Your assignment: Please find the number of lines in the material below where the string "into" occurs, and give only that number.

[[ Source data, beginning ]]

Machine-learning estimates for real and hypothetical materials (not first-principles results)

Calculations on hexagonal Ba₂ZnGe₂O₇ [P-6] with ML-r²SCAN+U shifted to the HSE06 gap yield an optical birefringence (λ → ∞) of 0.021. With ML-r2SCAN, we obtain for hexagonal DyNO₄ [P-6m2] an in-plane (ab) electron effective mass of 1.8 m_0. With ML-r2SCAN, we obtain for Ta2Zn3NiO9 [Cc] (at 300 K) a phonon thermal conductivity for a grain size of 100 nm of 2.6 W m-1 K-1. With ML-HSE06, we obtain for cubic Ba₂ScNpO₆ [Fm-3m] an electronic dipole polarizability of 19 Å³ per formula unit. Calculations on IrAu7In2Ba2 [I4/mmm] with ML-r2SCAN yield a volume-normalised absorption cross-section of a small spherical particle in water over 400–700 nm of 22 μm²/μm³. Calculations on rhombohedral YGaAg₂O₆ [R32] with ML-r²SCAN+U yield a total magnetic moment per atom of 0.00 μB per atom. With ML-r2SCAN, we obtain for Sc2In3Ni2Bi3 [P63mc] an elastic stiffness constant C13 of 42 GPa. With ML-r2SCAN, we obtain for ZrMnGa5 [P4/mmm] a B/G of 1.8. Calculations on fluorine at the oxygen position in monoclinic calcium acid pyrophosphate [C2/c] (at the allowed chemical potentials that minimize its formation energy) with ML-r²SCAN with HSE06 band edges (remark: further charges may be stable) yield a defect formation energy ΔH_D,q (q = +1, E_F = E_V) of -2.5 eV. Calculations on tetragonal CsTlTe₂ [I4/mcm] with ML-r²SCAN+rVV10 shifted to the HSE06 gap yield a η_max of an ideal 0.5 μm thick solar cell (direct transitions only) of 13 %. With ML-r2SCAN, we obtain for HfBeBC [P-3m1] a Debye temperature T_D of 693 K. Calculations on orthorhombic In₄Fe₃Co₂Au₂Se₁₂ [Cmcm] with ML-r²SCAN+rVV10 yield a volume-normalised absorption cross-section of a small spherical particle in water over 700–1350 nm of 4.5 μm²/μm³.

ML estimates for possibly hypothetical materials (not calculations).

| Formula | Space group | System | Functional | Remark | Result |
|---|---|---|---|---|---|
| amorphous Nb62Ti38 oxide | - | - | ML-r²SCAN+rVV10 | a learned potential made the glass | Young's modulus (Y) 84 GPa |
| Cu₂Ag₃Rb | Amm2 | - | ML-r²SCAN | - | elastic shear modulus 22 GPa |
| Na₅TlC₁₂(BH₄)₂ | P3̄m1 | - | ML-r²SCAN+rVV10 | - | elastic shear modulus 48 GPa |
| V30In5NBi18 | R-3m | (11-20) surface | ML-r²SCAN | - | γ_surf 0.8 J m⁻² |
| Mg(101̄0)–single-layer Bi₂Te₃ interface | - | - | ML-r²SCAN+rVV10 with HSE06 band edges | this method failed a lab check | n-type Schottky barrier -0.9 eV |
| Hf₉Ge₂Bi₃C₅ | Pc | - | ML-r²SCAN | - | average linear thermal expansion coefficient at 300 K 8 ppm/K |
| Y2HgO4 | Fd-3m | Hg and Y on each other's sites, charge: 0 | ML-r²SCAN | - | defect formation energy E_form of a closely spaced antisite pair 1.4 eV |
| interface of SrSnO₃ with SrSn₀.₂₅Zr₀.₇₅O₃ on Sr₀.₅Pb₀.₅ZrO₃(001) | - | - | an ML model of a dielectric-dependent hybrid with spin–orbit coupling | this method failed a lab check | electron barrier from SrSnO₃ into SrZr₀.₇₅Sn₀.₂₅O₃ 2.3 eV |
| Sr₃Sn₂O₇(100) with a Cu₂GeS₃(010) overlayer | - | - | ML-r²SCAN+rVV10 with HSE06 band edges | - | hole barrier from Cu₂GeS₃ into Sr₃Sn₂O₇ 2.4 eV |
| In₂Er₇Na₇Se₁₉ | P1 | - | ML-r²SCAN+rVV10 | - | average electron effective mass 0.8 m_e |
| Sr₂SBr₂ | P3̄m1 | - | ML-r²SCAN+rVV10 | - | hole eff. mass 1.8 m_e |
| Cmcm Sr2Ta2O7(010) on C2221 Y3TaO7(010), fit 2 | - | - | ML-r²SCAN+rVV10 with HSE06 band edges | - | hole barrier from Sr₂Ta₂O₇ into Y₃TaO₇ -1.2 eV |
| InAsO₄ | I4₁md | - | ML-r²SCAN+rVV10 | - | E_f -1.5 eV per atom |
| NaGaSbO₄F | P1̄ | - | ML-r²SCAN | - | elastic shear modulus 59 GPa |
| Tl₂KCsTe₂ | P3̄m1 | - | ML-r²SCAN+rVV10 | - | hole eff. mass 0.7 m_e |
| In₂KI₃ | I4/mmm | - | ML-r²SCAN+rVV10 | without LO-TO splitting | highest-frequency Γ mode without LO–TO splitting 123 cm-1 |
| Mo(Ca) alloy at 700 K | - | - | ML-r²SCAN | - | Gibbs energy of GB segregation -1.5 eV |
| MgCd7O8 | Cm | neutral Mg vacancy, Mg-rich | ML-r²SCAN | - | energy of formation 9.1 eV |
| Pd deposited on c-BN(110) | - | - | ML-r²SCAN with HSE06 band edges | this method failed a lab check | n-type Schottky barrier 3.1 eV |
| MnTiSi₂ | Cmcm | - | ML-r²SCAN, quasi-harmonic to first order | - | r2SCAN-calculated average linear thermal expansivity at T = 300 K 9 ppm/K |
| YBa₃₁O₃₁N | P4mm | - | ML-r²SCAN | without LO-TO splitting | highest-frequency Γ mode without LO–TO splitting 466 cm-1 |
| GaScLa₂O₆ | P2₁/c | Zn dopant on a La site | ML-r²SCAN with HSE06 band edges | further charges may be stable | (+/0) defect level above the top of the valence band 0.8 eV |
| Sn(100)/KCl(001) stack | - | - | ML-r²SCAN+rVV10 with HSE06 band edges | - | n-type Schottky barrier 3.2 eV |
| RuCa₂GeO₆ | P2₁/c | - | ML-r²SCAN+U | without LO-TO splitting | highest-frequency Γ mode without LO–TO splitting 750 cm-1 |
| Ba12Si3O5 | P21/c | (110) surface | ML-r²SCAN | - | γ_surf 0.4 J m⁻² |
| interface between Ni₃Ga and a-Al₂O₃ | - | - | ML-r²SCAN | a learned potential made the glass; this method failed a lab check | effective gate work function φm,eff 4.3 eV |
| CaCrHf₆ | Pm3̄ | - | ML-r²SCAN | - | estimated energy band gap 0.0 eV |
| Rh₂LaAs₂ | I4/mmm | - | ML-r²SCAN | without LO-TO splitting | highest-frequency Γ mode without LO–TO splitting 243 cm-1 |
| Ho(101̄0) on a SrS(100) substrate | - | - | ML-r²SCAN+rVV10 with HSE06 band edges | this method failed a lab check; 4f levels left out | n-type Schottky barrier 0.2 eV |
| Cr4RuRh | F-43m | (100) surface | ML-RPBE | - | DFT (RPBE) adsorption energy for H* -0.7 eV |
| Bi2InGaO6 | P21/c | - | ML-r²SCAN | - | estimated energy band gap 3.2 eV |
| Al₂LiO₄H | P1̄ | - | ML-r²SCAN | without LO-TO splitting | highest-frequency Γ mode without LO–TO splitting 2722 cm-1 |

[[ Source data, end ]]

Response box: 3